_Work to be completed:_ Return the following from the records below: each line, word for word, starting with the line that contains "LiAlSi5 (Cmc21), relaxed" and going on through the line that contains "Cs3Al3Si20 (Pm-3n), relaxed", with nothing outside that range.

_Records for the exercise:_
Relaxed crystal structures

CsAlSi16 (Fd-3m), relaxed in r2SCAN:
{"group": "Fd-3m", "origin": 2, "cell": {"a": 14.796}, "sites": [["Cs", "8b", 0.375, 0.375, 0.375], ["Al", "8a", 0.125, 0.125, 0.125], ["Si", "32e", 0.2198, 0.2198, 0.2198], ["Si", "96g", 0.183, 0.183, 0.37]]}

Si (Fd-3m), relaxed in r2SCAN:
{"group": "Fd-3m", "origin": 2, "cell": {"a": 14.674}, "sites": [["Si", "8a", 0.125, 0.125, 0.125], ["Si", "32e", 0.2171, 0.2171, 0.2171], ["Si", "96g", 0.1825, 0.1825, 0.3705]]}

LiAlSi5 (Cmc21), relaxed in r2SCAN:
{"group": "Cmc2_1", "cell": {"a": 3.918, "b": 10.82, "c": 13.182}, "sites": [["Li", "4a", 0, 0.302, 0.33], ["Al", "4a", 0, 0.5622, 0.3507], ["Si", "4a", 0, 0.5799, 0.1635], ["Si", "4a", 0, 0.2303, 0.5686], ["Si", "4a", 0, 0.2543, 0.9653], ["Si", "4a", 0, 0.013, 0.5934], ["Si", "4a", 0, 0.0438, 0.9196]]}

Cs3Al3Si20 (Pm-3n), relaxed in r2SCAN:
{"group": "Pm-3n", "cell": {"a": 10.505}, "sites": [["Cs", "6d", 0.25, 0.5, 0], ["Al", "6c", 0.25, 0, 0.5], ["Si", "16i", 0.1831, 0.1831, 0.1831], ["Si", "24k", 0, 0.2988, 0.1161]]}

_Task solution:_
LiAlSi5 (Cmc21), relaxed in r2SCAN:
{"group": "Cmc2_1", "cell": {"a": 3.918, "b": 10.82, "c": 13.182}, "sites": [["Li", "4a", 0, 0.302, 0.33], ["Al", "4a", 0, 0.5622, 0.3507], ["Si", "4a", 0, 0.5799, 0.1635], ["Si", "4a", 0, 0.2303, 0.5686], ["Si", "4a", 0, 0.2543, 0.9653], ["Si", "4a", 0, 0.013, 0.5934], ["Si", "4a", 0, 0.0438, 0.9196]]}

Cs3Al3Si20 (Pm-3n), relaxed in r2SCAN:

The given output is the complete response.